Task statement ▸ From the entries below, output the line with "O 7.629 3.301 16.217" and each following line up to and including the line with "H 5.533 8.743 16.382", exactly as written.

>>>>>

Relaxed structures from a DFT study of O2 adsorbed on GaN(0001), with OH on three in four of the top Ga atoms and H2O on the rest

They can include metastable forms and reference structures, such as a clean host or a free molecule. Learned potentials proposed many of the starting structures, and made any amorphous part.

A slab (Ga48H24N48O14, net moment 2 μB), relaxed in r2SCAN+rVV10 with the first 57 atoms held:
134
Lattice="11.0056 0 0 -5.5028 9.5311 0 0 0 29" pbc="T T F"
H 1.828 0.011 5
H -0.904 1.588 5.001
H 1.827 3.166 5.001
H 7.331 3.188 5
H 4.599 4.765 5.001
H 7.33 6.343 5
H 1.828 6.365 5.001
H -0.904 7.942 5.001
H 1.827 9.52 5.001
N 7.339 0.003 6.021
N 4.586 1.588 5.954
N 10.085 1.588 6.021
N 1.836 3.18 6.021
N 7.339 3.174 6.02
N -0.917 4.766 5.954
N 4.582 4.765 6.021
N -3.667 6.357 6.02
N 1.836 6.351 6.021
N -0.921 7.942 6.021
N 4.586 7.942 5.954
N -3.667 9.528 6.02
Ga 3.708 0.068 6.604
Ga 0.917 1.588 6.64
Ga 6.341 1.589 6.604
Ga 3.708 3.109 6.604
Ga -1.795 3.245 6.604
Ga 0.839 4.766 6.604
Ga 6.42 4.765 6.64
Ga -1.795 6.286 6.604
Ga 3.708 6.422 6.604
Ga 0.917 7.942 6.64
Ga 6.342 7.943 6.604
Ga 3.708 9.463 6.603
N 3.668 0 8.56
N 9.171 0 8.56
N 0.917 1.589 8.56
N 6.42 1.589 8.56
N -1.834 3.177 8.56
N 3.668 3.177 8.56
N 0.917 4.766 8.56
N 6.42 4.766 8.56
N -1.834 6.354 8.56
N 3.668 6.354 8.56
N -4.586 7.943 8.56
N 0.917 7.943 8.56
Ga 1.834 0 9.198
Ga 7.337 0 9.198
Ga -0.917 1.589 9.198
Ga 4.586 1.589 9.198
Ga 1.834 3.177 9.198
Ga 7.337 3.177 9.198
Ga -0.917 4.766 9.198
Ga 4.586 4.766 9.198
Ga -3.668 6.354 9.198
Ga 1.834 6.354 9.198
Ga -0.917 7.943 9.198
Ga 4.586 7.943 9.198
N -0.912 1.602 11.132
N 1.837 3.173 11.143
N 7.336 3.164 11.144
N -0.916 4.774 11.141
N 4.586 4.77 11.142
N 7.339 6.341 11.133
N 1.829 6.356 11.141
N -0.913 7.942 11.144
N 4.585 7.955 11.135
N -3.666 9.526 11.13
N 1.824 9.528 11.15
N 4.59 1.591 11.154
Ga 9.168 0.021 11.771
Ga 0.919 1.576 11.778
Ga 6.418 1.583 11.825
Ga -1.831 3.19 11.791
Ga 3.671 3.178 11.785
Ga 0.914 4.764 11.787
Ga 6.427 4.753 11.782
Ga -1.837 6.357 11.802
Ga 3.665 6.369 11.764
Ga -4.579 7.932 11.767
Ga 0.914 7.938 11.816
Ga -1.835 9.528 11.79
N 9.179 0.04 13.705
N 0.931 1.567 13.71
N -1.829 3.203 13.726
N 6.421 4.735 13.716
N 0.922 4.755 13.734
N -1.852 6.359 13.744
N 3.676 6.388 13.71
N 6.425 7.92 13.699
N -1.843 9.53 13.723
N 6.413 1.57 13.8
N 3.671 3.198 13.753
N 0.917 7.923 13.768
Ga 1.824 3.163 14.304
Ga 4.598 4.793 14.284
Ga 4.599 7.982 14.265
Ga -0.901 1.623 14.363
Ga 4.561 1.578 14.394
Ga 7.358 3.166 14.401
Ga -0.917 4.781 14.402
Ga 1.849 6.337 14.388
Ga 7.321 6.338 14.381
Ga -0.936 7.946 14.397
Ga -3.669 9.508 14.371
Ga 1.857 9.505 14.404
O 4.216 1.652 16.209
O -0.636 1.802 16.171
O 1.887 2.861 16.224
O 7.629 3.301 16.217
O -0.718 5.089 16.2
O 4.598 5.073 16.201
O 2.186 6.105 16.187
O 6.972 6.239 16.198
O -1.021 8.166 16.214
O 4.674 8.232 16.186
O -3.955 9.373 16.193
O 2.245 9.363 16.201
H 2.719 2.303 16.405
H 3.725 5.534 16.419
H 5.41 5.646 16.394
H 5.533 8.743 16.382
H 3.852 8.752 16.426
H 1.061 2.365 16.471
H 7.42 5.445 16.534
H 4.267 0.757 16.58
H 9.547 2.085 16.595
H 1.438 5.656 16.608
H -0.976 7.298 16.642
H -3.317 8.748 16.567
H 6.944 2.867 16.738
H -1.199 4.445 16.732
H 1.577 8.85 16.672
O 5.863 0.542 18.678
O 6.392 1.624 18.692

A slab (Ga48H24N48O14, net moment 2 μB), relaxed in r2SCAN+rVV10 with the first 57 atoms held:
134
Lattice="11.0056 0 0 -5.5028 9.5311 0 0 0 29" pbc="T T F"
H 1.828 0.011 5
H -0.904 1.588 5.001
H 1.827 3.166 5.001
H 7.331 3.188 5
H 4.599 4.765 5.001
H 7.33 6.343 5
H 1.828 6.365 5.001
H -0.904 7.942 5.001
H 1.827 9.52 5.001
N 7.339 0.003 6.021
N 4.586 1.588 5.954
N 10.085 1.588 6.021
N 1.836 3.18 6.021
N 7.339 3.174 6.02
N -0.917 4.766 5.954
N 4.582 4.765 6.021
N -3.667 6.357 6.02
N 1.836 6.351 6.021
N -0.921 7.942 6.021
N 4.586 7.942 5.954
N -3.667 9.528 6.02
Ga 3.708 0.068 6.604
Ga 0.917 1.588 6.64
Ga 6.341 1.589 6.604
Ga 3.708 3.109 6.604
Ga -1.795 3.245 6.604
Ga 0.839 4.766 6.604
Ga 6.42 4.765 6.64
Ga -1.795 6.286 6.604
Ga 3.708 6.422 6.604
Ga 0.917 7.942 6.64
Ga 6.342 7.943 6.604
Ga 3.708 9.463 6.603
N 3.668 0 8.56
N 9.171 0 8.56
N 0.917 1.589 8.56
N 6.42 1.589 8.56
N -1.834 3.177 8.56
N 3.668 3.177 8.56
N 0.917 4.766 8.56
N 6.42 4.766 8.56
N -1.834 6.354 8.56
N 3.668 6.354 8.56
N -4.586 7.943 8.56
N 0.917 7.943 8.56
Ga 1.834 0 9.198
Ga 7.337 0 9.198
Ga -0.917 1.589 9.198
Ga 4.586 1.589 9.198
Ga 1.834 3.177 9.198
Ga 7.337 3.177 9.198
Ga -0.917 4.766 9.198
Ga 4.586 4.766 9.198
Ga -3.668 6.354 9.198
Ga 1.834 6.354 9.198
Ga -0.917 7.943 9.198
Ga 4.586 7.943 9.198
N -0.913 1.602 11.133
N 1.836 3.173 11.143
N 7.336 3.163 11.144
N -0.916 4.775 11.142
N 4.586 4.769 11.142
N 7.339 6.341 11.133
N 1.829 6.356 11.141
N -0.913 7.942 11.145
N 4.585 7.955 11.136
N -3.667 9.526 11.131
N 1.824 9.528 11.149
N 4.589 1.591 11.153
Ga 9.168 0.021 11.771
Ga 0.918 1.576 11.779
Ga 6.418 1.582 11.824
Ga -1.832 3.191 11.792
Ga 3.671 3.178 11.785
Ga 0.913 4.764 11.787
Ga 6.427 4.753 11.782
Ga -1.837 6.358 11.803
Ga 3.664 6.368 11.764
Ga -4.579 7.932 11.768
Ga 0.914 7.938 11.815
Ga -1.836 9.528 11.791
N 9.179 0.04 13.706
N 0.929 1.568 13.711
N -1.83 3.204 13.727
N 6.42 4.735 13.716
N 0.921 4.753 13.735
N -1.852 6.36 13.746
N 3.676 6.388 13.71
N 6.424 7.92 13.701
N -1.845 9.53 13.725
N 6.412 1.569 13.797
N 3.671 3.197 13.752
N 0.918 7.922 13.766
Ga 1.824 3.162 14.304
Ga 4.598 4.792 14.284
Ga 4.598 7.982 14.266
Ga -0.902 1.624 14.365
Ga 4.561 1.578 14.393
Ga 7.355 3.165 14.4
Ga -0.918 4.781 14.404
Ga 1.848 6.336 14.388
Ga 7.32 6.338 14.381
Ga -0.934 7.946 14.398
Ga -3.671 9.508 14.372
Ga 1.856 9.506 14.403
O 4.231 1.658 16.212
O -0.645 1.811 16.173
O 1.905 2.857 16.225
O 7.611 3.29 16.219
O -0.71 5.099 16.2
O 4.586 5.069 16.201
O 2.183 6.103 16.187
O 6.968 6.236 16.197
O -0.998 8.172 16.215
O 4.659 8.233 16.188
O -3.965 9.382 16.193
O 2.242 9.37 16.201
H 2.744 2.304 16.401
H 3.709 5.529 16.416
H 5.394 5.641 16.4
H 3.831 8.749 16.423
H 5.511 8.75 16.388
H 1.088 2.355 16.481
H 7.413 5.44 16.533
H 4.29 0.765 16.588
H 9.53 2.084 16.59
H 1.432 5.656 16.606
H -0.944 7.304 16.642
H -3.334 8.758 16.579
H 6.92 2.846 16.724
H -1.162 4.444 16.743
H 1.563 8.878 16.678
O -2.212 6.756 18.786
O -2.889 7.752 18.826

A slab (Ga48H24N48O14, net moment 2 μB), relaxed in r2SCAN+rVV10 with the first 57 atoms held:
134
Lattice="11.0056 0 0 -5.5028 9.5311 0 0 0 29" pbc="T T F"
H 1.828 0.011 5
H -0.904 1.588 5.001
H 1.827 3.166 5.001
H 7.331 3.188 5
H 4.599 4.765 5.001
H 7.33 6.343 5
H 1.828 6.365 5.001
H -0.904 7.942 5.001
H 1.827 9.52 5.001
N 7.339 0.003 6.021
N 4.586 1.588 5.954
N 10.085 1.588 6.021
N 1.836 3.18 6.021
N 7.339 3.174 6.02
N -0.917 4.766 5.954
N 4.582 4.765 6.021
N -3.667 6.357 6.02
N 1.836 6.351 6.021
N -0.921 7.942 6.021
N 4.586 7.942 5.954
N -3.667 9.528 6.02
Ga 3.708 0.068 6.604
Ga 0.917 1.588 6.64
Ga 6.341 1.589 6.604
Ga 3.708 3.109 6.604
Ga -1.795 3.245 6.604
Ga 0.839 4.766 6.604
Ga 6.42 4.765 6.64
Ga -1.795 6.286 6.604
Ga 3.708 6.422 6.604
Ga 0.917 7.942 6.64
Ga 6.342 7.943 6.604
Ga 3.708 9.463 6.603
N 3.668 0 8.56
N 9.171 0 8.56
N 0.917 1.589 8.56
N 6.42 1.589 8.56
N -1.834 3.177 8.56
N 3.668 3.177 8.56
N 0.917 4.766 8.56
N 6.42 4.766 8.56
N -1.834 6.354 8.56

<<<<<

Exercise result ▸
O 7.629 3.301 16.217
O -0.718 5.089 16.2
O 4.598 5.073 16.201
O 2.186 6.105 16.187
O 6.972 6.239 16.198
O -1.021 8.166 16.214
O 4.674 8.232 16.186
O -3.955 9.373 16.193
O 2.245 9.363 16.201
H 2.719 2.303 16.405
H 3.725 5.534 16.419
H 5.41 5.646 16.394
H 5.533 8.743 16.382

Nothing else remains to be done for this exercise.